| What the task requires |
Give the data again exactly, from its opening line through the line in which "10.3485 -5.2284 4.2463" appears.

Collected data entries

Relaxed structures from a DFT study of Ba on Hf's site in HfO2 (P21/c)

They can include metastable forms and reference structures, such as a clean host or a free molecule. Learned potentials proposed many of the starting structures, and made any amorphous part.

A periodic cell (BaHf47O96, charge -2), relaxed in HSE06:
144
Lattice="-4.2463 10.3485 -5.2284 4.2463 10.3485 5.2284 11.134 -5.1742 -5.2284" pbc="T T T"
Hf 7.801 7.553 -8.938
O 6.438 6.236 -8.046
O 6.853 9.205 -7.879
O 6.71 3.828 -7.693
O 2.947 6.889 -7.132
O 8.533 1.732 -7.038
O 8.55 6.91 -7.022
Hf 0.009 7.956 -6.786
Hf 5.122 2.793 -6.74
Ba 5.038 7.822 -6.67
Hf 7.358 0.217 -6.32
Hf 2.157 5.335 -6.302
Hf 7.423 5.354 -6.296
Hf 7.309 10.537 -6.313
Hf 2.192 10.606 -6.292
O 9.124 -0.794 -6.136
O 9.112 4.285 -6.022
O 3.963 4.353 -6.05
O -1.185 9.472 -6.037
O 9.071 9.489 -6.03
O 3.928 9.805 -5.989
O 10.905 -3.848 -5.375
O 5.751 1.305 -5.346
O 10.906 1.33 -5.342
O 0.622 6.489 -5.319
O 10.929 6.512 -5.338
O 0.6 11.709 -5.332
O 5.783 11.735 -5.32
O 10.9 11.687 -5.335
O 6.255 3.769 -5.116
O 5.988 6.283 -5.091
O 1.129 9.011 -5.131
O 6.366 9.143 -4.93
O 8.09 0.899 -4.442
O 2.987 6.061 -4.447
O 8.261 6.129 -4.433
O -2.144 11.219 -4.447
O 8.129 11.276 -4.437
O 2.872 11.245 -4.323
Hf 9.811 -0.243 -4.16
Hf -0.447 10.13 -4.157
Hf 9.826 15.28 -4.151
Hf 4.703 4.955 -4.12
Hf 9.847 4.961 -4.124
Hf 9.803 10.146 -4.147
Hf 4.656 10.181 -4.132
O 8.531 -1.694 -3.708
Hf 12.012 2.349 -3.689
Hf 6.911 2.365 -3.701
Hf 1.787 7.544 -3.716
Hf 6.937 7.548 -3.665
Hf 12.032 7.548 -3.696
Hf 1.73 12.746 -3.681
Hf 6.911 12.732 -3.707
Hf 12.029 12.724 -3.684
O 3.476 3.445 -3.429
O 8.623 3.485 -3.42
O -1.625 8.631 -3.418
O 3.51 8.619 -3.449
O 8.652 8.657 -3.387
O -1.572 13.771 -3.438
O 3.468 13.809 -3.407
O 8.633 13.807 -3.406
O 5.055 16.768 -2.804
O 5.305 1.289 -2.742
O 10.401 1.288 -2.717
O 0.202 6.426 -2.729
O 5.303 6.448 -2.666
O 10.485 6.429 -2.71
O 0.193 11.594 -2.714
O 5.322 11.629 -2.718
O 10.464 11.582 -2.716
O 5.774 -1.212 -2.536
O 0.689 3.924 -2.525
O 5.788 3.943 -2.504
O 10.951 3.919 -2.491
O 0.693 9.088 -2.512
O 10.967 9.086 -2.501
O 0.684 14.29 -2.484
O 5.795 14.262 -2.508
O 5.784 9.092 -2.438
O 2.505 1.718 -1.815
O 12.759 1.697 -1.819
O 7.578 1.821 -1.781
O 2.5 6.898 -1.822
O 7.654 6.888 -1.801
O 12.772 6.906 -1.79
O 2.478 12.106 -1.76
O 7.632 12.066 -1.808
O 2.467 17.281 -1.78
Hf -0.882 2.802 -1.536
Hf 4.224 2.807 -1.54
Hf 9.351 2.815 -1.525
Hf -0.865 7.959 -1.534
Hf 4.231 7.977 -1.521
Hf 9.37 7.996 -1.53
Hf 4.213 13.144 -1.527
Hf -0.888 13.156 -1.513
Hf 1.342 0.209 -1.084
Hf 1.329 5.381 -1.095
Hf 6.433 5.403 -1.08
Hf 11.598 5.388 -1.074
Hf 1.332 10.56 -1.086
Hf 6.444 10.564 -1.085
Hf 1.333 15.75 -1.078
O 3.054 4.316 -0.818
O 8.165 4.333 -0.817
O 13.313 4.293 -0.823
O 3.056 9.496 -0.816
O 8.143 9.466 -0.798
O 3.062 14.683 -0.814
O 4.85 6.521 -0.096
O 10.019 6.511 -0.13
O 4.866 11.67 -0.115
O 0.255 3.819 0.048
O 5.355 3.857 0.109
O 10.489 3.868 0.115
O 0.273 9.002 0.11
O 5.348 9.018 0.139
O 10.442 9.04 0.066
O 0.246 14.195 0.121
O 5.333 14.159 0.117
O 0.25 19.357 0.118
O 2.065 6.031 0.798
O 7.138 6.039 0.797
O 12.338 6.019 0.82
O 2.06 11.188 0.83
O 7.183 11.225 0.8
O 2.06 16.371 0.83
Hf 3.787 4.967 1.087
Hf 8.877 4.958 1.081
Hf 3.781 10.125 1.095
Hf 8.906 10.148 1.081
Hf 3.782 15.306 1.092
Hf 6.004 7.557 1.542
Hf 11.104 7.553 1.457
Hf 6.007 12.712 1.527
O 2.611 8.604 1.799
O 7.698 8.66 1.812
O 2.638 13.764 1.773
O 4.428 6.428 2.508
O 4.449 11.598 2.491
O 4.9 9.094 2.739
Hf 3.341 7.958 3.696

A periodic cell (BaHf47O96, charge -2), relaxed in DD-r2SCAN (22% exact exchange):
144
Lattice="-4.2408 10.328 -5.2028 4.2408 10.328 5.2028 11.0645 -5.164 -5.2028" pbc="T T T"
Hf 7.741 7.538 -8.894
O 6.389 6.218 -8.002
O 6.8 9.181 -7.84
O 6.667 3.822 -7.664
O 8.462 1.749 -6.984
O 8.481 6.914 -6.97
O 2.825 6.976 -7.028
Hf 0.006 7.933 -6.755
Hf 5.083 2.788 -6.71
Ba 4.979 7.784 -6.633
Hf 7.308 0.213 -6.29
Hf 2.125 5.33 -6.283
Hf 7.374 5.337 -6.267
Hf 7.258 10.506 -6.283
Hf 2.17 10.579 -6.27
O 9.083 -0.77 -6.126
O 3.957 4.401 -6.068
O 9.076 4.297 -6.014
O -1.174 9.471 -6.033
O 9.03 9.489 -6.02
O 3.924 9.82 -5.994
O 10.834 -3.842 -5.342
O 5.707 1.306 -5.318
O 10.836 1.326 -5.309
O 0.589 6.475 -5.285
O 10.861 6.498 -5.308
O 0.584 11.685 -5.306
O 5.741 11.712 -5.288
O 10.832 11.665 -5.305
O 6.218 3.761 -5.1
O 5.952 6.27 -5.06
O 1.122 8.989 -5.117
O 6.329 9.115 -4.919
O 8.026 0.869 -4.398
O 2.941 6.019 -4.408
O 8.204 6.092 -4.39
O -2.152 11.175 -4.412
O 8.066 11.225 -4.392
O 2.832 11.185 -4.283
Hf 9.757 -0.243 -4.137
Hf 4.67 4.95 -4.104
Hf 9.8 4.951 -4.104
Hf -0.448 10.109 -4.14
Hf 9.751 10.128 -4.126
Hf 4.628 10.16 -4.118
Hf 9.773 15.25 -4.128
O 8.5 -1.724 -3.718
Hf 11.949 2.344 -3.672
Hf 6.869 2.365 -3.686
Hf 1.769 7.529 -3.704
Hf 11.967 7.534 -3.679
Hf 1.715 12.717 -3.668
Hf 6.869 12.707 -3.689
Hf 11.964 12.699 -3.669
Hf 6.898 7.534 -3.649
O 3.506 8.574 -3.463
O 3.473 3.41 -3.446
O 8.595 3.449 -3.427
O -1.605 8.589 -3.424
O 8.623 8.614 -3.392
O -1.557 13.724 -3.44
O 3.463 13.749 -3.416
O 8.606 13.746 -3.416
O 5.019 16.71 -2.788
O 5.27 1.289 -2.727
O 10.344 1.278 -2.7
O 0.192 6.408 -2.71
O 5.266 6.43 -2.652
O 10.427 6.412 -2.69
O 0.182 11.567 -2.699
O 5.287 11.597 -2.701
O 10.403 11.558 -2.697
O 5.739 -1.191 -2.541
O 0.69 3.916 -2.518
O 5.763 3.938 -2.503
O 10.904 3.912 -2.483
O 0.694 9.07 -2.508
O 10.918 9.071 -2.495
O 5.771 14.231 -2.505
O 0.686 14.26 -2.481
O 5.76 9.073 -2.436
O 2.478 1.738 -1.791
O 12.683 1.713 -1.791
O 7.52 1.845 -1.753
O 2.473 6.906 -1.798
O 7.599 6.897 -1.772
O 12.692 6.914 -1.753
O 7.574 12.074 -1.771
O 2.447 17.263 -1.755
O 2.451 12.1 -1.735
Hf -0.878 2.791 -1.525
Hf 4.207 2.796 -1.537
Hf 9.307 2.802 -1.52
Hf -0.858 7.937 -1.527
Hf 4.212 7.956 -1.517
Hf 9.327 7.975 -1.523
Hf -0.88 13.125 -1.507
Hf 4.194 13.113 -1.521
Hf 1.338 0.204 -1.082
Hf 1.323 5.367 -1.092
Hf 6.401 5.387 -1.079
Hf 11.539 5.372 -1.063
Hf 1.327 10.534 -1.085
Hf 6.41 10.538 -1.082
Hf 1.33 15.714 -1.076
O 3.058 4.329 -0.839
O 8.144 4.346 -0.842
O 13.265 4.309 -0.835
O 3.06 9.498 -0.834
O 8.123 9.474 -0.821
O 3.063 14.669 -0.829
O 4.826 6.51 -0.093
O 9.967 6.5 -0.123
O 4.837 11.651 -0.11
O 0.266 3.808 0.045
O 5.34 3.843 0.1
O 10.449 3.853 0.106
O 0.288 8.978 0.102
O 5.334 8.998 0.129
O 10.402 9.018 0.061
O 5.322 14.134 0.107
O 0.258 14.161 0.113
O 0.262 19.316 0.11
O 2.051 5.998 0.81
O 7.092 5.996 0.81
O 2.042 11.142 0.845
O 7.132 11.173 0.817
O 2.04 16.311 0.846
O 12.258 5.977 0.865
Hf 8.841 4.941 1.067
Hf 3.78 4.958 1.08
Hf 3.774 10.107 1.089
Hf 8.869 10.134 1.072
Hf 3.773 15.276 1.088
Hf 5.986 7.542 1.533
Hf 11.048 7.546 1.455
Hf 5.983 12.69 1.516
O 2.651 13.709 1.748
O 2.625 8.566 1.773
O 7.691 8.611 1.775
O 4.415 6.41 2.501
O 4.432 11.57 2.485
O 4.898 9.076 2.718
Hf 3.342 7.939 3.679

A periodic cell (BaHf47O96, charge -2), relaxed in r2SCAN:
144
Lattice="-4.2421 10.3633 -5.2226 4.2421 10.3633 5.2226 11.0983 -5.1817 -5.2226" pbc="T T T"
Hf 7.773 7.56 -8.932
O 6.414 6.239 -8.035
O 6.833 9.213 -7.869
O 6.698 3.835 -7.69
O 2.849 6.993 -7.061
O 8.495 1.754 -7.009
O 8.512 6.939 -6.994
Hf 0.019 7.964 -6.779
Hf 5.106 2.802 -6.733
Ba 5.005 7.813 -6.659
Hf 7.334 0.219 -6.316
Hf 2.137 5.35 -6.308
Hf 7.403 5.358 -6.292
Hf 7.282 10.547 -6.309
Hf 2.183 10.619 -6.294
O 9.11 -0.776 -6.149
O 3.973 4.414 -6.091
O -1.168 9.502 -6.058
O 9.105 4.311 -6.039
O 9.058 9.521 -6.045
O 3.939 9.85 -6.015
O 10.865 -3.853 -5.364
O 5.724 1.31 -5.34
O 10.865 1.331 -5.331
O 0.596 6.498 -5.307
O 10.891 6.521 -5.33
O 0.59 11.726 -5.328
O 10.861 11.706 -5.326
O 5.759 11.752 -5.311
O 6.244 3.772 -5.117
O 5.973 6.289 -5.08
O 1.137 9.019 -5.135
O 6.356 9.145 -4.935
O 8.053 0.873 -4.414
O 2.958 6.041 -4.424
O 8.233 6.113 -4.404
O -2.147 11.214 -4.426
O 8.093 11.263 -4.405
O 2.848 11.225 -4.297
Hf 9.789 -0.248 -4.153
Hf -0.441 10.139 -4.155
Hf 4.689 4.963 -4.117
Hf 9.83 4.963 -4.117
Hf 4.646 10.191 -4.131
Hf 9.782 10.158 -4.14
Hf 9.803 15.296 -4.143
O 8.523 -1.728 -3.732
Hf 11.98 2.347 -3.687
Hf 6.89 2.368 -3.701
Hf 1.778 7.551 -3.718
Hf 6.919 7.556 -3.663
Hf 11.999 7.555 -3.694
Hf 6.89 12.746 -3.705
Hf 11.996 12.739 -3.684
Hf 1.721 12.756 -3.684
O 3.484 3.423 -3.46
O 3.517 8.604 -3.477
O -1.557 13.772 -3.455
O 8.619 3.462 -3.441
O -1.605 8.619 -3.439
O 8.648 8.643 -3.407
O 3.473 13.797 -3.43
O 8.629 13.795 -3.429
O 5.028 16.766 -2.798
O 5.283 1.293 -2.74
O 10.368 1.282 -2.711
O 0.193 6.43 -2.722
O 10.452 6.433 -2.701
O 5.278 6.453 -2.664
O 0.183 11.606 -2.711
O 5.299 11.637 -2.714
O 10.428 11.597 -2.709
O 5.761 -1.196 -2.548
O 0.699 3.93 -2.526
O 10.937 3.926 -2.49
O 5.784 3.953 -2.51
O 0.704 9.102 -2.516
O 10.951 9.103 -2.502
O 0.695 14.31 -2.488
O 5.792 14.28 -2.512
O 5.78 9.105 -2.444
O 2.488 1.744 -1.795
O 12.717 1.719 -1.795
O 7.544 1.85 -1.759
O 2.483 6.93 -1.802
O 7.621 6.921 -1.776
O 12.727 6.936 -1.759
O 7.596 12.114 -1.777
O 2.457 17.323 -1.76
O 2.461 12.14 -1.74
Hf -0.875 2.805 -1.531
Hf 4.221 2.81 -1.541
Hf 9.333 2.817 -1.524
Hf -0.854 7.968 -1.532
Hf 4.225 7.989 -1.52
Hf 9.352 8.008 -1.527
Hf -0.878 13.175 -1.511
Hf 4.207 13.162 -1.526
Hf 1.342 0.21 -1.088
Hf 1.327 5.39 -1.098
Hf 6.416 5.411 -1.085
Hf 11.566 5.396 -1.07
Hf 1.329 10.574 -1.09
Hf 6.425 10.579 -1.088
Hf 1.333 15.773 -1.082
O 3.064 4.343 -0.844
O 13.295 4.324 -0.841
O 8.162 4.361 -0.846
O 3.066 9.53 -0.838
O 8.141 9.506 -0.827
O 3.069 14.719 -0.834
O 4.832 6.533 -0.095
O 9.986 6.523 -0.125
O 4.845 11.691 -0.113
O 0.27 3.821 0.047
O 5.356 3.856 0.101
O 10.477 3.867 0.109
O 0.293 9.007 0.104
O 5.35 9.028 0.132
O 10.429 9.05 0.064
O 0.262 14.209 0.116
O 5.337 14.181 0.109
O 0.266 19.382 0.113
O 2.056 6.018 0.815
O 7.108 6.017 0.814
O 7.149 11.212 0.822
O 12.289 6 0.867
O 2.047 11.181 0.85
O 2.046 16.368 0.85
Hf 3.789 4.971 1.085
Hf 8.86 4.954 1.074
Hf 3.782 10.137 1.095
Hf 8.89 10.165 1.078
Hf 3.781 15.324 1.093
Hf 5.995 7.563 1.536
Hf 11.072 7.567 1.457
Hf 5.993 12.729 1.52
O 2.625 8.595 1.778
O 7.705 8.64 1.779
O 2.651 13.758 1.753
O 4.416 6.432 2.509
O 4.435 11.609 2.492
O 4.908 9.108 2.731
Hf 3.345 7.971 3.694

| Solution |
Relaxed structures from a DFT study of Ba on Hf's site in HfO2 (P21/c)

They can include metastable forms and reference structures, such as a clean host or a free molecule. Learned potentials proposed many of the starting structures, and made any amorphous part.

A periodic cell (BaHf47O96, charge -2), relaxed in HSE06:
144
Lattice="-4.2463 10.3485 -5.2284 4.2463 10.3485 5.2284 11.134 -5.1742 -5.2284" pbc="T T T"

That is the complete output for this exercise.